## WHAT YOU WILL DO
Your answer should be every line of the records that contains the word "states", copied as it stands.

## RECORDED INFORMATION
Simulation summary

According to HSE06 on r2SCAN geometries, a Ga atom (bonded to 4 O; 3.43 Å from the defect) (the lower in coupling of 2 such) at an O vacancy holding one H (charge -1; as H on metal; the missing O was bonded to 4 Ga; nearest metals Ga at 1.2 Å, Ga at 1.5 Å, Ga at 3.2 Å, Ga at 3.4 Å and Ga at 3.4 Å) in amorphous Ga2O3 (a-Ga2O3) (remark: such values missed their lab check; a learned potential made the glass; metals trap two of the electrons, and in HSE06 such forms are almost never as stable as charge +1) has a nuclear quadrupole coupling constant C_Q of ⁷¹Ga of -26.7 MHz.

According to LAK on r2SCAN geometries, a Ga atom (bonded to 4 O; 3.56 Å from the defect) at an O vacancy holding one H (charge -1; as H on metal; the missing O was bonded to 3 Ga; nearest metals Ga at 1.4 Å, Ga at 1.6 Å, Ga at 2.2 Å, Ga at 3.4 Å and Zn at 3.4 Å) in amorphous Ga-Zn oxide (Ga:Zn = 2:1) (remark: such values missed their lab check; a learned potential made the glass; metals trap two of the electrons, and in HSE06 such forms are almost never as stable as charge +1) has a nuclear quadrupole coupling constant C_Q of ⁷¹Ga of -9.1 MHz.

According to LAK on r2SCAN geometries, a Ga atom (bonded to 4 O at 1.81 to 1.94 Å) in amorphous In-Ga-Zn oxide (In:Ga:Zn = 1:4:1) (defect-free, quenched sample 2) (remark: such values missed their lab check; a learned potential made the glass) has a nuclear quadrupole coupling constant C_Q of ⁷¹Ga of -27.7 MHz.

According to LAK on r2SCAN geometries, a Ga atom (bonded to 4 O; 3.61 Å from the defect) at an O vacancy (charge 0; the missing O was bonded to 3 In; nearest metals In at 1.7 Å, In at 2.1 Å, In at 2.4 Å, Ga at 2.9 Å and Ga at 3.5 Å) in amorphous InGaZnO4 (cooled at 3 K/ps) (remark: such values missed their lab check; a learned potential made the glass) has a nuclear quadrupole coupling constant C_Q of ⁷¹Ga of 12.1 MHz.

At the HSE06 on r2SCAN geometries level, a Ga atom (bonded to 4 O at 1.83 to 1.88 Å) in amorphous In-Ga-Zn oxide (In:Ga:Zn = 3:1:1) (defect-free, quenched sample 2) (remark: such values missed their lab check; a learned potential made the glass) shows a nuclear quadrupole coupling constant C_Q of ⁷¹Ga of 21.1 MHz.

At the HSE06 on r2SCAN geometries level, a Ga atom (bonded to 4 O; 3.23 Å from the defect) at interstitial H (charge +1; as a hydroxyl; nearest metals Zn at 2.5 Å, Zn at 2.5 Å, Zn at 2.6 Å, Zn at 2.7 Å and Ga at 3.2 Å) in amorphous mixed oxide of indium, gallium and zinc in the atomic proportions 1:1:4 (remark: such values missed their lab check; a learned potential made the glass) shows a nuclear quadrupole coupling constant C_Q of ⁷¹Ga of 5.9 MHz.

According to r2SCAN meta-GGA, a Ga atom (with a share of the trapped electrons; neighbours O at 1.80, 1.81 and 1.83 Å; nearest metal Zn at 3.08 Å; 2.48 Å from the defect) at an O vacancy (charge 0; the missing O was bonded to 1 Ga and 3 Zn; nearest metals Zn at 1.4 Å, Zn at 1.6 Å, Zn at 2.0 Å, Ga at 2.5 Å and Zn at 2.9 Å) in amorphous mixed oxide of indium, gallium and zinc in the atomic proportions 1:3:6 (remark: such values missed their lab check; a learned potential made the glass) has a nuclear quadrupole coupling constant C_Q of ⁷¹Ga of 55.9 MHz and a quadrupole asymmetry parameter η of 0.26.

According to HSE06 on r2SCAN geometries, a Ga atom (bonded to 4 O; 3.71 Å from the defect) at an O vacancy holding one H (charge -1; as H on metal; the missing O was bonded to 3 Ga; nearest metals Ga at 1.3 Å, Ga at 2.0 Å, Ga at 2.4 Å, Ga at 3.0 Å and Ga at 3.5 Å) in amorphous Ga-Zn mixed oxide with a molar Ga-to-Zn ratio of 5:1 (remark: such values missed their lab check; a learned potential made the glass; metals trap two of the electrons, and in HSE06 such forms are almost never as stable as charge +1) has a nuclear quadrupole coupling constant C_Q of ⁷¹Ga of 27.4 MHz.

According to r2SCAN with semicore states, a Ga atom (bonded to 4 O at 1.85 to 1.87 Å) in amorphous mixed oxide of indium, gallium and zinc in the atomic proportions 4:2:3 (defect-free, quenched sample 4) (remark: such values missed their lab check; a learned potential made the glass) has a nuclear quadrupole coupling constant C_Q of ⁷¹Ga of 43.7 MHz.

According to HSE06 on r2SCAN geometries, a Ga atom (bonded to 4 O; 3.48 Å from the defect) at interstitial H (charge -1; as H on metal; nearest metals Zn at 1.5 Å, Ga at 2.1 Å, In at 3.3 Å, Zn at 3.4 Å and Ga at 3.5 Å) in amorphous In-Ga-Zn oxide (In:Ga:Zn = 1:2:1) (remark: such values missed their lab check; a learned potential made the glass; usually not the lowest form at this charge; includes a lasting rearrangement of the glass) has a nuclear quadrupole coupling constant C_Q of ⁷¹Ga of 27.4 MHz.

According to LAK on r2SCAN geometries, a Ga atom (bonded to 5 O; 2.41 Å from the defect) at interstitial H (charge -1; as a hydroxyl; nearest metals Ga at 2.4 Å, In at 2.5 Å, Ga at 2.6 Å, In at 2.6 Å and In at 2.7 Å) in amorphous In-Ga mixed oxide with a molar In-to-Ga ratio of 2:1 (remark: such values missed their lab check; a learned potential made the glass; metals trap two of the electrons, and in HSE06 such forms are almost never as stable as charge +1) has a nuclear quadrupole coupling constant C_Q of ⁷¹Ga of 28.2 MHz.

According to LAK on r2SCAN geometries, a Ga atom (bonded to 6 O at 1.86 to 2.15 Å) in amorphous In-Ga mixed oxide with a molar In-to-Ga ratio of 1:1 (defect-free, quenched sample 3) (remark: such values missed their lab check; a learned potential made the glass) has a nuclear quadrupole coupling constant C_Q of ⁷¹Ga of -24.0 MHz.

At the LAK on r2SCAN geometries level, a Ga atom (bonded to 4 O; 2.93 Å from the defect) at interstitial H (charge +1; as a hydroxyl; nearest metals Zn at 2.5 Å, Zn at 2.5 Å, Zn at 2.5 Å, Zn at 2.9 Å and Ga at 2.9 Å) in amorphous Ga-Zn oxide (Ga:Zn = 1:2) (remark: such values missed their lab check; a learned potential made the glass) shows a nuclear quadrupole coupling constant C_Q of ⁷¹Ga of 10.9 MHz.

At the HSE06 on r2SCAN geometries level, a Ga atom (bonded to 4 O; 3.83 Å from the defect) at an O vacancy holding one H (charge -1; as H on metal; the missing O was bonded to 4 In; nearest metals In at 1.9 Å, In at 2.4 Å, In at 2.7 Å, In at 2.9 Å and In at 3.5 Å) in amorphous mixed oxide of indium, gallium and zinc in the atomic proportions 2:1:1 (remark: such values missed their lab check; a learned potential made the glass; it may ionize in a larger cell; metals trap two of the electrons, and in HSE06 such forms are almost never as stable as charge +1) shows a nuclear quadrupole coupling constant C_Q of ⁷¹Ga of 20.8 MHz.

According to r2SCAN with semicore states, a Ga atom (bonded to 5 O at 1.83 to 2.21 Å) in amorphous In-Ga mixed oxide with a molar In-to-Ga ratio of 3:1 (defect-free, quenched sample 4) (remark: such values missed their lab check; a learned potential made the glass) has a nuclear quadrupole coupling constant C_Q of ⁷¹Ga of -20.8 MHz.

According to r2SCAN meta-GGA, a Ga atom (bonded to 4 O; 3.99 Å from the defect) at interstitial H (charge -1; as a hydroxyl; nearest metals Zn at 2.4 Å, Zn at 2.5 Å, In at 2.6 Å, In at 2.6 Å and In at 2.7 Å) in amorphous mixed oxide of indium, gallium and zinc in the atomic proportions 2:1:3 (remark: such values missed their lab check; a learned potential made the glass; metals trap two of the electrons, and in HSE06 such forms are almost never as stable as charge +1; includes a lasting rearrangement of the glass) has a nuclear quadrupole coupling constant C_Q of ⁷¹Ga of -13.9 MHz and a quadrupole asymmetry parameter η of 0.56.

## REPLY TO THE TASK
According to r2SCAN with semicore states, a Ga atom (bonded to 4 O at 1.85 to 1.87 Å) in amorphous mixed oxide of indium, gallium and zinc in the atomic proportions 4:2:3 (defect-free, quenched sample 4) (remark: such values missed their lab check; a learned potential made the glass) has a nuclear quadrupole coupling constant C_Q of ⁷¹Ga of 43.7 MHz.
According to r2SCAN with semicore states, a Ga atom (bonded to 5 O at 1.83 to 2.21 Å) in amorphous In-Ga mixed oxide with a molar In-to-Ga ratio of 3:1 (defect-free, quenched sample 4) (remark: such values missed their lab check; a learned potential made the glass) has a nuclear quadrupole coupling constant C_Q of ⁷¹Ga of -20.8 MHz.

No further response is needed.